PROBLEM DETAILS - Could you set down every entry exactly as it appears?

== Segment start ==

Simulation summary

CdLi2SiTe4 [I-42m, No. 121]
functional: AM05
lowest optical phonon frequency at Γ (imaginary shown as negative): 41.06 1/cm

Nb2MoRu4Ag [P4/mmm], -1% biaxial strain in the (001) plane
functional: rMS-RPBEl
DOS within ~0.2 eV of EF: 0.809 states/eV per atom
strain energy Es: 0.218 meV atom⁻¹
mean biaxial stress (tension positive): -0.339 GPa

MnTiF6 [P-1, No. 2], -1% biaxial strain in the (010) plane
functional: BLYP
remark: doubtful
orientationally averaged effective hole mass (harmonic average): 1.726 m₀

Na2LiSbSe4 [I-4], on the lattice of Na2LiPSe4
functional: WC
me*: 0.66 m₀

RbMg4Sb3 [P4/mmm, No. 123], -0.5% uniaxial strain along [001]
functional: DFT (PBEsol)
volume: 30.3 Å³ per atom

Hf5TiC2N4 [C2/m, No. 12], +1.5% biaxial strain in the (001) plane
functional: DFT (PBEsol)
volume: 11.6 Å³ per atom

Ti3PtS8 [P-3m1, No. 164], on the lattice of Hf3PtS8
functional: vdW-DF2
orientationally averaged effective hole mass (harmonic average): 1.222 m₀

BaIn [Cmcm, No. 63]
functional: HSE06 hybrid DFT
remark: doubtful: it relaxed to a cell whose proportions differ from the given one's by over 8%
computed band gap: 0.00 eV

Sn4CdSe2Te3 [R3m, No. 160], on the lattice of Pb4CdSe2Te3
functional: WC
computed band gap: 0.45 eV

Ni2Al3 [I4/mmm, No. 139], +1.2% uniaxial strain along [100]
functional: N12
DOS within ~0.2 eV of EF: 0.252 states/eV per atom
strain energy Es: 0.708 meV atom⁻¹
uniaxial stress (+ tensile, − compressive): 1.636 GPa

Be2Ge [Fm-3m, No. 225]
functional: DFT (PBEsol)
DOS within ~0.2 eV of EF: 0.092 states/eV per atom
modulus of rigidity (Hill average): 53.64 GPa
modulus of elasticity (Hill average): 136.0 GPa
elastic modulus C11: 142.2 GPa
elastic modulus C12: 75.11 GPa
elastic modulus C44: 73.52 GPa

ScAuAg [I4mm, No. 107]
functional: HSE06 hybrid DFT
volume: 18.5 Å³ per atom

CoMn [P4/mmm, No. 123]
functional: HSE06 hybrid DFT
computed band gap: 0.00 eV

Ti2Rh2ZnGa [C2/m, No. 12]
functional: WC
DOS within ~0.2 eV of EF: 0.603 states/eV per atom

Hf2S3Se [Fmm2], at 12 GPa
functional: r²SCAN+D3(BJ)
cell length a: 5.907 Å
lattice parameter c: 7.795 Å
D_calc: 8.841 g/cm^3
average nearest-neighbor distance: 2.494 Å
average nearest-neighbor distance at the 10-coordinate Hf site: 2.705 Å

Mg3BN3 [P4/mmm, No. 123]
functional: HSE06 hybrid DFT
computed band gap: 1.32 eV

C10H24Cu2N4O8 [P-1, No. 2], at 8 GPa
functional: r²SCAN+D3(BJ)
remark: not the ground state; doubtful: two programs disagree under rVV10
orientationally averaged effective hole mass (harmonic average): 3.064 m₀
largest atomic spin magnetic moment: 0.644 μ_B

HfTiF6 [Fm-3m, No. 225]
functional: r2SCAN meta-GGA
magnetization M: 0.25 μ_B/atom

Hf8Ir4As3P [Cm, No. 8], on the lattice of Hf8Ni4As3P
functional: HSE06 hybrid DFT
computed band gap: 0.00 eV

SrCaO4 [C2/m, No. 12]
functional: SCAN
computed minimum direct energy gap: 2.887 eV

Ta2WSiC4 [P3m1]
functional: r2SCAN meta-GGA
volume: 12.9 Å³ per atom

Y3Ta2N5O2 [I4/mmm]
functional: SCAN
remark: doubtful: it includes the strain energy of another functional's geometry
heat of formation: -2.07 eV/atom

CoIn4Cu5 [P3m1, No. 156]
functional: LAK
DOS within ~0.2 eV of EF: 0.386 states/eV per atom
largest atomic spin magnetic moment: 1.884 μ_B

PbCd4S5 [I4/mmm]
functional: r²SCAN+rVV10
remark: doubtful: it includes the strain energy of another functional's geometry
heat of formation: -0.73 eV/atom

== Segment end ==

FINISHED EXERCISE -
Simulation summary

CdLi2SiTe4 [I-42m, No. 121]
functional: AM05
lowest optical phonon frequency at Γ (imaginary shown as negative): 41.06 1/cm

Nb2MoRu4Ag [P4/mmm], -1% biaxial strain in the (001) plane
functional: rMS-RPBEl
DOS within ~0.2 eV of EF: 0.809 states/eV per atom
strain energy Es: 0.218 meV atom⁻¹
mean biaxial stress (tension positive): -0.339 GPa

MnTiF6 [P-1, No. 2], -1% biaxial strain in the (010) plane
functional: BLYP
remark: doubtful
orientationally averaged effective hole mass (harmonic average): 1.726 m₀

Na2LiSbSe4 [I-4], on the lattice of Na2LiPSe4
functional: WC
me*: 0.66 m₀

RbMg4Sb3 [P4/mmm, No. 123], -0.5% uniaxial strain along [001]
functional: DFT (PBEsol)
volume: 30.3 Å³ per atom

Hf5TiC2N4 [C2/m, No. 12], +1.5% biaxial strain in the (001) plane
functional: DFT (PBEsol)
volume: 11.6 Å³ per atom

Ti3PtS8 [P-3m1, No. 164], on the lattice of Hf3PtS8
functional: vdW-DF2
orientationally averaged effective hole mass (harmonic average): 1.222 m₀

BaIn [Cmcm, No. 63]
functional: HSE06 hybrid DFT
remark: doubtful: it relaxed to a cell whose proportions differ from the given one's by over 8%
computed band gap: 0.00 eV

Sn4CdSe2Te3 [R3m, No. 160], on the lattice of Pb4CdSe2Te3
functional: WC
computed band gap: 0.45 eV

Ni2Al3 [I4/mmm, No. 139], +1.2% uniaxial strain along [100]
functional: N12
DOS within ~0.2 eV of EF: 0.252 states/eV per atom
strain energy Es: 0.708 meV atom⁻¹
uniaxial stress (+ tensile, − compressive): 1.636 GPa

Be2Ge [Fm-3m, No. 225]
functional: DFT (PBEsol)
DOS within ~0.2 eV of EF: 0.092 states/eV per atom
modulus of rigidity (Hill average): 53.64 GPa
modulus of elasticity (Hill average): 136.0 GPa
elastic modulus C11: 142.2 GPa
elastic modulus C12: 75.11 GPa
elastic modulus C44: 73.52 GPa

ScAuAg [I4mm, No. 107]
functional: HSE06 hybrid DFT
volume: 18.5 Å³ per atom

CoMn [P4/mmm, No. 123]
functional: HSE06 hybrid DFT
computed band gap: 0.00 eV

Ti2Rh2ZnGa [C2/m, No. 12]
functional: WC
DOS within ~0.2 eV of EF: 0.603 states/eV per atom

Hf2S3Se [Fmm2], at 12 GPa
functional: r²SCAN+D3(BJ)
cell length a: 5.907 Å
lattice parameter c: 7.795 Å
D_calc: 8.841 g/cm^3
average nearest-neighbor distance: 2.494 Å
average nearest-neighbor distance at the 10-coordinate Hf site: 2.705 Å

Mg3BN3 [P4/mmm, No. 123]
functional: HSE06 hybrid DFT
computed band gap: 1.32 eV

C10H24Cu2N4O8 [P-1, No. 2], at 8 GPa
functional: r²SCAN+D3(BJ)
remark: not the ground state; doubtful: two programs disagree under rVV10
orientationally averaged effective hole mass (harmonic average): 3.064 m₀
largest atomic spin magnetic moment: 0.644 μ_B

HfTiF6 [Fm-3m, No. 225]
functional: r2SCAN meta-GGA
magnetization M: 0.25 μ_B/atom

Hf8Ir4As3P [Cm, No. 8], on the lattice of Hf8Ni4As3P
functional: HSE06 hybrid DFT
computed band gap: 0.00 eV

SrCaO4 [C2/m, No. 12]
functional: SCAN
computed minimum direct energy gap: 2.887 eV

Ta2WSiC4 [P3m1]
functional: r2SCAN meta-GGA
volume: 12.9 Å³ per atom

Y3Ta2N5O2 [I4/mmm]
functional: SCAN
remark: doubtful: it includes the strain energy of another functional's geometry
heat of formation: -2.07 eV/atom

CoIn4Cu5 [P3m1, No. 156]
functional: LAK
DOS within ~0.2 eV of EF: 0.386 states/eV per atom
largest atomic spin magnetic moment: 1.884 μ_B

PbCd4S5 [I4/mmm]
functional: r²SCAN+rVV10
remark: doubtful: it includes the strain energy of another functional's geometry
heat of formation: -0.73 eV/atom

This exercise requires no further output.